- **ABOUT THIS TASK**:
What appears from the first line of the records below through the line containing "amorphous InGaZnO4 of" must be reproduced verbatim.

►

formula  case  theory  remark  result
amorphous indium gallium oxide with an atomic In:Ga ratio of 2:1  O atom (bonded to 2 In and 1 Ga at 1.86 to 2.12 Å) (the higher in coupling of 2 such), defect-free, quenched sample 2  r2SCAN with semicore states  such values missed their lab check; a learned potential made the glass  NQCC C_Q for ¹⁷O 5.27 MHz
amorphous InGaZnO4 of low density (5.53 g/cm³)  O atom (bonded to 1 In, 1 Ga and 1 Zn at 1.83 to 2.07 Å), defect-free, quenched sample 8  HSE06 on r2SCAN geometries  such values missed their lab check; a learned potential made the glass  NQCC C_Q for ¹⁷O 5.26 MHz
amorphous indium zinc oxide with an atomic In:Zn ratio of 2:1  O atom (bonded to 3 In and 1 Zn; 2.47 Å from the defect) at interstitial H (charge -1; as H on metal; nearest metals Zn at 1.7 Å, In at 2.0 Å, Zn at 2.7 Å, In at 2.8 Å and In at 3.2 Å)  HSE06 on r2SCAN geometries  such values missed their lab check; a learned potential made the glass; usually not the lowest form at this charge  NQCC C_Q for ¹⁷O 2.97 MHz
In-Ga-Zn oxide (amorphous, 10:1:1 metal atomic ratio)  O atom (bonded to 2 In and 1 Ga; 2.76 Å from the defect) at an O vacancy holding one H (charge +1; as H on metal; the missing O was bonded to 3 In and 1 Zn; nearest metals In at 2.1 Å, In at 2.2 Å, Zn at 2.4 Å, In at 2.8 Å and In at 3.4 Å)  HSE06 on r2SCAN geometries  such values missed their lab check; a learned potential made the glass  NQCC C_Q for ¹⁷O 4.51 MHz
In-Ga-Zn oxide (amorphous, 1:1:2 metal atomic ratio)  O atom (bonded to 2 In, 1 Ga and 1 Zn; 2.63 Å from the defect) at an O vacancy (charge +2; the missing O was bonded to 1 In, 1 Ga and 2 Zn; nearest metals Zn at 1.7 Å, In at 2.3 Å, Ga at 2.5 Å, Zn at 3.1 Å and Zn at 3.3 Å)  HSE06 on r2SCAN geometries  such values missed their lab check; a learned potential made the glass; includes a lasting rearrangement of the glass  NQCC C_Q for ¹⁷O 4.40 MHz
In-Ga-Zn oxide (amorphous, 4:2:3 metal atomic ratio)  O atom (bonded to 2 In and 2 Zn at 1.97 to 2.17 Å), defect-free, quenched sample 2  DFT (r2SCAN)  such values missed their lab check; a learned potential made the glass; the sign means little, as η is near 1  NQCC C_Q for ¹⁷O 2.09 MHz; EFG asymmetry parameter η 0.91
In-Ga-Zn oxide (amorphous, 2:1:3 metal atomic ratio)  O atom (bonded to 2 In and 2 Zn; 3.02 Å from the defect) at an O vacancy holding one H (charge +1; as H on metal; the missing O was bonded to 2 In and 2 Zn; nearest metals In at 1.9 Å, Zn at 1.9 Å, In at 2.4 Å, Zn at 2.4 Å and Zn at 3.7 Å)  DFT (r2SCAN)  such values missed their lab check; a learned potential made the glass  NQCC C_Q for ¹⁷O -2.46 MHz; EFG asymmetry parameter η 0.71
In-Ga-Zn oxide (amorphous, 3:1:2 metal atomic ratio)  O atom (bonded to 2 In and 2 Zn; 3.45 Å from the defect) at an O vacancy (charge 0; the missing O was bonded to 1 In, 1 Ga and 2 Zn; nearest metals Ga at 1.7 Å, Zn at 1.8 Å, Zn at 1.9 Å, In at 2.6 Å and Ga at 3.3 Å)  HSE06 on r2SCAN geometries  such values missed their lab check; a learned potential made the glass  NQCC C_Q for ¹⁷O 1.58 MHz
amorphous In-Ga-Zn oxide (In:Ga:Zn = 1:3:2)  O atom (bonded to 1 Ga and 2 Zn; 2.63 Å from the defect) at an O vacancy holding one H (charge -1; as H on metal; the missing O was bonded to 3 Ga; nearest metals Ga at 1.6 Å, Ga at 1.8 Å, Ga at 2.1 Å, Ga at 3.4 Å and Ga at 3.6 Å)  DFT (r2SCAN)  such values missed their lab check; a learned potential made the glass; metals trap two of the electrons, and in HSE06 such forms are almost never as stable as charge +1  NQCC C_Q for ¹⁷O 5.61 MHz; EFG asymmetry parameter η 0.46
In-Ga-Zn oxide (amorphous, 5:1:3 metal atomic ratio)  O atom (bonded to 2 In, 1 Ga and 1 Zn; 3.99 Å from the defect) at an O vacancy holding one H (charge +1; as H on metal; the missing O was bonded to 3 In and 1 Zn; nearest metals Zn at 1.8 Å, In at 2.2 Å, In at 2.3 Å, In at 2.5 Å and In at 3.6 Å)  HSE06 on r2SCAN geometries  such values missed their lab check; a learned potential made the glass  NQCC C_Q for ¹⁷O 2.00 MHz
amorphous In-Ga-Zn oxide (In:Ga:Zn = 1:1:4)  O atom (bonded to 1 Ga and 3 Zn; 2.72 Å from the defect) at an O vacancy holding one H (charge -1; as H on metal; the missing O was bonded to 1 In, 1 Ga and 2 Zn; nearest metals Zn at 1.6 Å, In at 1.6 Å, Zn at 2.1 Å, Zn at 2.4 Å and Ga at 2.9 Å)  HSE06 on r2SCAN geometries  such values missed their lab check; a learned potential made the glass; it may ionize in a larger cell; metals trap two of the electrons, and in HSE06 such forms are almost never as stable as charge +1  NQCC C_Q for ¹⁷O -2.70 MHz
amorphous indium zinc oxide with an atomic In:Zn ratio of 1:1  O atom (bonded to 1 In and 2 Zn; 2.26 Å from the defect) at an O vacancy holding two H (charge +2; as one H on metal and a hydroxyl; the missing O was bonded to 4 In; nearest metals In at 1.9 Å, In at 2.2 Å, In at 2.3 Å, In at 2.3 Å and Zn at 3.5 Å)  HSE06 on r2SCAN geometries  such values missed their lab check; a learned potential made the glass  NQCC C_Q for ¹⁷O 4.06 MHz
amorphous In-Ga-Zn oxide (In:Ga:Zn = 1:3:6)  O atom (bonded to 1 Ga and 3 Zn; 3.03 Å from the defect) at interstitial H (charge -1; as a hydroxyl; nearest metals Zn at 2.4 Å, Zn at 2.4 Å, In at 2.6 Å, Zn at 2.7 Å and Zn at 2.7 Å)  DFT (r2SCAN)  such values missed their lab check; a learned potential made the glass; metals trap two of the electrons, and in HSE06 such forms are almost never as stable as charge +1  NQCC C_Q for ¹⁷O 2.62 MHz; EFG asymmetry parameter η 0.25
amorphous In2O3  O atom (bonded to 4 In; 3.40 Å from the defect) at an O vacancy (charge 0; the missing O was bonded to 3 In; nearest metals In at 1.8 Å, In at 1.8 Å, In at 2.5 Å, In at 3.4 Å and In at 3.7 Å)  HSE06 on r2SCAN geometries  such values missed their lab check; a learned potential made the glass  NQCC C_Q for ¹⁷O 3.48 MHz
In-Ga-Zn oxide (amorphous, 2:2:1 metal atomic ratio)  O atom (bonded to 1 In and 2 Ga; 3.37 Å from the defect) at interstitial H (charge +1; as a hydroxyl; nearest metals Zn at 2.4 Å, In at 2.6 Å, In at 2.7 Å, Zn at 2.8 Å and Ga at 2.9 Å)  LAK on r2SCAN geometries  such values missed their lab check; a learned potential made the glass  NQCC C_Q for ¹⁷O 5.24 MHz
In-Ga-Zn oxide (amorphous, 3:1:1 metal atomic ratio)  O atom (bonded to 3 In; 3.47 Å from the defect) at an O vacancy holding one H (charge +1; as H on metal; the missing O was bonded to 3 In and 1 Ga; nearest metals Ga at 2.0 Å, In at 2.3 Å, In at 2.4 Å, In at 2.5 Å and In at 2.9 Å)  LAK on r2SCAN geometries  such values missed their lab check; a learned potential made the glass  NQCC C_Q for ¹⁷O 4.57 MHz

◄

- **REPLY TO THE TASK**:
formula  case  theory  remark  result
amorphous indium gallium oxide with an atomic In:Ga ratio of 2:1  O atom (bonded to 2 In and 1 Ga at 1.86 to 2.12 Å) (the higher in coupling of 2 such), defect-free, quenched sample 2  r2SCAN with semicore states  such values missed their lab check; a learned potential made the glass  NQCC C_Q for ¹⁷O 5.27 MHz
amorphous InGaZnO4 of low density (5.53 g/cm³)  O atom (bonded to 1 In, 1 Ga and 1 Zn at 1.83 to 2.07 Å), defect-free, quenched sample 8  HSE06 on r2SCAN geometries  such values missed their lab check; a learned potential made the glass  NQCC C_Q for ¹⁷O 5.26 MHz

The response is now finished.